What the task requires: Once the data has been read, print it back in full, exactly.

_ _ _ _

Learned estimates of DFT results for real and hypothetical materials (not simulated directly)

With ML-r²SCAN+rVV10 on a learned potential's paths, we obtain for V_Sr migration in Sr2S [R-3m] (path: the easiest) a migration energy ΔE_m of 0.8 eV.

With ML-r2SCAN, we obtain for K3MoO5 [P21/c] an average electron effective mass of 30 m_e.

With ML-r²SCAN with HSE06 band edges, we obtain for a ScIr/GaN (000-1) Schottky contact (remark: this method failed a lab check) a φ_Bn of 0.9 eV.

With ML-r2SCAN, we obtain for a (10-2) slab of Y6Ga2S3 [C2/m] a surface energy of 0.8 J m-2.

Calculations on Pa-3 RuTe2(110) on P63mc GaN(10-10) with ML-r²SCAN+rVV10 (remark: this method failed a lab check) yield an ideal work of separation (W_sep) of 1.2 J m-2.

With ML-HSE06, we obtain for AgAuV2O6 [Cmcm] an estimated electronic band gap of 2.6 eV.

With ML-r²SCAN+rVV10, we obtain for amorphous Si0.53B0.25P0.22O1.98 (remark: a learned potential made the glass) a formation energy per atom of -2.7 eV/atom.

With ML-r2SCAN, we obtain for a Nb/GaSb (001) Schottky contact an interfacial energy of 0.5 J m-2.

Calculations on V_O migration in orthorhombic perovskite SrZrO3 [Pnma] (ion charge: -2, path: the easiest) with ML-HSE06 on a learned potential's paths yield a migration energy ΔE_m of 0.6 eV.

With ML-HSE06, we obtain for a (01-18) slab of Cs6CdP4 [R-3m] (from the bulk band edges) an ionisation energy of 2.0 eV.

With ML-r2SCAN, we obtain for Al12Fe9Ge4PtRh [P4/mmm] an estimated electronic band gap of 0.0 eV.

Calculations on VNi2Ga on AlN(0001) with ML-r²SCAN with HSE06 band edges (remark: this method failed a lab check) yield a φ_Bn of 2.4 eV.

Calculations on the K_Ba defect in rhombohedral double perovskite Ba2BiSbO6 with ML-r²SCAN with HSE06 band edges (remark: further charges may be stable) yield an ε(0/1-) − E_v of 0.1 eV.

With an ML model of a dielectric-dependent hybrid + spin-orbit coupling, we obtain for the LaAlxGa1−xO3 (x = 0.25)–LaAlxGa1−xO3 (x = 0.5) heterointerface on NaSbO3(001) (remark: this method failed a lab check) a valence band offset ΔE_v (positive if lower in LaAl0.5Ga0.5O3) of 0.0 eV.

With ML-r2SCAN, we obtain for Al2Tl14Si8Hg7Se29 [Cmm2] a formation energy of -0.5 eV/atom.

With ML-r²SCAN+rVV10, we obtain for a (001) slab of TiO(SeO3) [Pnma] an ionisation energy of 7.2 eV.

Calculations on CaScCF [R3m] with ML-HSE06 yield an estimated electronic band gap of 1.6 eV.

With ML-r²SCAN with HSE06 band edges, we obtain for the V_Sr defect in Sr2BiSbO6 [C2/m] (at the allowed chemical potentials that minimize its formation energy) (remark: further charges may be stable) a formation energy with the Fermi level at midgap of 0.0 eV.

Calculations on a Zr5Si3/3C-SiC (001) Schottky contact with ML-r²SCAN with HSE06 band edges (remark: this method failed a lab check) yield a φ_Bn of 0.4 eV.

With ML-r2SCAN, we obtain for a (101) slab of HoGa5Si [P4/mmm] a work function φ of 3.9 eV.

Calculations on K2Ge4O7 [P-421m] with ML-r2SCAN yield a rigidity modulus of 29 GPa.

Calculations on the RuB2 (001)/Sr3As4 (110) interface with ML-r²SCAN+rVV10 with HSE06 band edges (remark: this method failed a lab check) yield a φ_Bn of 0.4 eV.

Calculations on B and Ta on each other's sites in Ta4BC2 [Cmcm] (charge: 0) with ML-r2SCAN yield a formation energy of a close antisite pair of 9.8 eV.

Calculations on a (11-20) slab of NpTl2SnCl9 [R3m] (from the bulk band edges) with ML-HSE06 yield an ionisation energy of 7.1 eV.

Calculations on a (01-13) slab of Mg6Ir2Pt [P-3m1] with ML-r2SCAN yield a surface energy of 1.2 J m-2.

With ML-HSE06 + spin-orbit coupling, we obtain for the AlxGa1−xP (x = 0.5625)–In0.5Al0.125Ga0.375As0.6875P0.3125 heterointerface on InP(001) (remark: this method failed a lab check) a valence band offset ΔE_v (positive if lower in In0.5Al0.125Ga0.375As0.6875P0.3125) of -0.2 eV.

Calculations on amorphous Nb59Mo22Hf19 oxide with ML-r²SCAN+rVV10 (remark: a learned potential made the glass) yield a mass density (ρ) of 5.0 g cm⁻³.

Calculations on a (010) slab of GaAl3P4 [Pmn21] with ML-r2SCAN yield an ionisation energy of 5.8 eV.

With ML-r2SCAN, we obtain for the (010) surface of MnCu4 [Fmmm] a work function φ of 4.5 eV.

Calculations on Ca6Ga6AgAu8 [P4/mmm] with ML-r2SCAN yield an ω_p of 4.9 eV.

Calculations on the V_Cd (q = 0) defect in Rb10Cd3Cl16 [I4/m] (cadmium-rich environment) with ML-r²SCAN+rVV10 yield a defect formation enthalpy ΔH_f of 5.2 eV.

With ML-r²SCAN+rVV10 with HSE06 band edges, we obtain for the TiN (110)/1L ZrNCl junction (remark: this method failed a lab check) a φ_Bn of -0.2 eV.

_ _ _ _

Reply to the task:
Learned estimates of DFT results for real and hypothetical materials (not simulated directly)

With ML-r²SCAN+rVV10 on a learned potential's paths, we obtain for V_Sr migration in Sr2S [R-3m] (path: the easiest) a migration energy ΔE_m of 0.8 eV.

With ML-r2SCAN, we obtain for K3MoO5 [P21/c] an average electron effective mass of 30 m_e.

With ML-r²SCAN with HSE06 band edges, we obtain for a ScIr/GaN (000-1) Schottky contact (remark: this method failed a lab check) a φ_Bn of 0.9 eV.

With ML-r2SCAN, we obtain for a (10-2) slab of Y6Ga2S3 [C2/m] a surface energy of 0.8 J m-2.

Calculations on Pa-3 RuTe2(110) on P63mc GaN(10-10) with ML-r²SCAN+rVV10 (remark: this method failed a lab check) yield an ideal work of separation (W_sep) of 1.2 J m-2.

With ML-HSE06, we obtain for AgAuV2O6 [Cmcm] an estimated electronic band gap of 2.6 eV.

With ML-r²SCAN+rVV10, we obtain for amorphous Si0.53B0.25P0.22O1.98 (remark: a learned potential made the glass) a formation energy per atom of -2.7 eV/atom.

With ML-r2SCAN, we obtain for a Nb/GaSb (001) Schottky contact an interfacial energy of 0.5 J m-2.

Calculations on V_O migration in orthorhombic perovskite SrZrO3 [Pnma] (ion charge: -2, path: the easiest) with ML-HSE06 on a learned potential's paths yield a migration energy ΔE_m of 0.6 eV.

With ML-HSE06, we obtain for a (01-18) slab of Cs6CdP4 [R-3m] (from the bulk band edges) an ionisation energy of 2.0 eV.

With ML-r2SCAN, we obtain for Al12Fe9Ge4PtRh [P4/mmm] an estimated electronic band gap of 0.0 eV.

Calculations on VNi2Ga on AlN(0001) with ML-r²SCAN with HSE06 band edges (remark: this method failed a lab check) yield a φ_Bn of 2.4 eV.

Calculations on the K_Ba defect in rhombohedral double perovskite Ba2BiSbO6 with ML-r²SCAN with HSE06 band edges (remark: further charges may be stable) yield an ε(0/1-) − E_v of 0.1 eV.

With an ML model of a dielectric-dependent hybrid + spin-orbit coupling, we obtain for the LaAlxGa1−xO3 (x = 0.25)–LaAlxGa1−xO3 (x = 0.5) heterointerface on NaSbO3(001) (remark: this method failed a lab check) a valence band offset ΔE_v (positive if lower in LaAl0.5Ga0.5O3) of 0.0 eV.

With ML-r2SCAN, we obtain for Al2Tl14Si8Hg7Se29 [Cmm2] a formation energy of -0.5 eV/atom.

With ML-r²SCAN+rVV10, we obtain for a (001) slab of TiO(SeO3) [Pnma] an ionisation energy of 7.2 eV.

Calculations on CaScCF [R3m] with ML-HSE06 yield an estimated electronic band gap of 1.6 eV.

With ML-r²SCAN with HSE06 band edges, we obtain for the V_Sr defect in Sr2BiSbO6 [C2/m] (at the allowed chemical potentials that minimize its formation energy) (remark: further charges may be stable) a formation energy with the Fermi level at midgap of 0.0 eV.

Calculations on a Zr5Si3/3C-SiC (001) Schottky contact with ML-r²SCAN with HSE06 band edges (remark: this method failed a lab check) yield a φ_Bn of 0.4 eV.

With ML-r2SCAN, we obtain for a (101) slab of HoGa5Si [P4/mmm] a work function φ of 3.9 eV.

Calculations on K2Ge4O7 [P-421m] with ML-r2SCAN yield a rigidity modulus of 29 GPa.

Calculations on the RuB2 (001)/Sr3As4 (110) interface with ML-r²SCAN+rVV10 with HSE06 band edges (remark: this method failed a lab check) yield a φ_Bn of 0.4 eV.

Calculations on B and Ta on each other's sites in Ta4BC2 [Cmcm] (charge: 0) with ML-r2SCAN yield a formation energy of a close antisite pair of 9.8 eV.

Calculations on a (11-20) slab of NpTl2SnCl9 [R3m] (from the bulk band edges) with ML-HSE06 yield an ionisation energy of 7.1 eV.

Calculations on a (01-13) slab of Mg6Ir2Pt [P-3m1] with ML-r2SCAN yield a surface energy of 1.2 J m-2.

With ML-HSE06 + spin-orbit coupling, we obtain for the AlxGa1−xP (x = 0.5625)–In0.5Al0.125Ga0.375As0.6875P0.3125 heterointerface on InP(001) (remark: this method failed a lab check) a valence band offset ΔE_v (positive if lower in In0.5Al0.125Ga0.375As0.6875P0.3125) of -0.2 eV.

Calculations on amorphous Nb59Mo22Hf19 oxide with ML-r²SCAN+rVV10 (remark: a learned potential made the glass) yield a mass density (ρ) of 5.0 g cm⁻³.

Calculations on a (010) slab of GaAl3P4 [Pmn21] with ML-r2SCAN yield an ionisation energy of 5.8 eV.

With ML-r2SCAN, we obtain for the (010) surface of MnCu4 [Fmmm] a work function φ of 4.5 eV.

Calculations on Ca6Ga6AgAu8 [P4/mmm] with ML-r2SCAN yield an ω_p of 4.9 eV.

Calculations on the V_Cd (q = 0) defect in Rb10Cd3Cl16 [I4/m] (cadmium-rich environment) with ML-r²SCAN+rVV10 yield a defect formation enthalpy ΔH_f of 5.2 eV.

With ML-r²SCAN+rVV10 with HSE06 band edges, we obtain for the TiN (110)/1L ZrNCl junction (remark: this method failed a lab check) a φ_Bn of -0.2 eV.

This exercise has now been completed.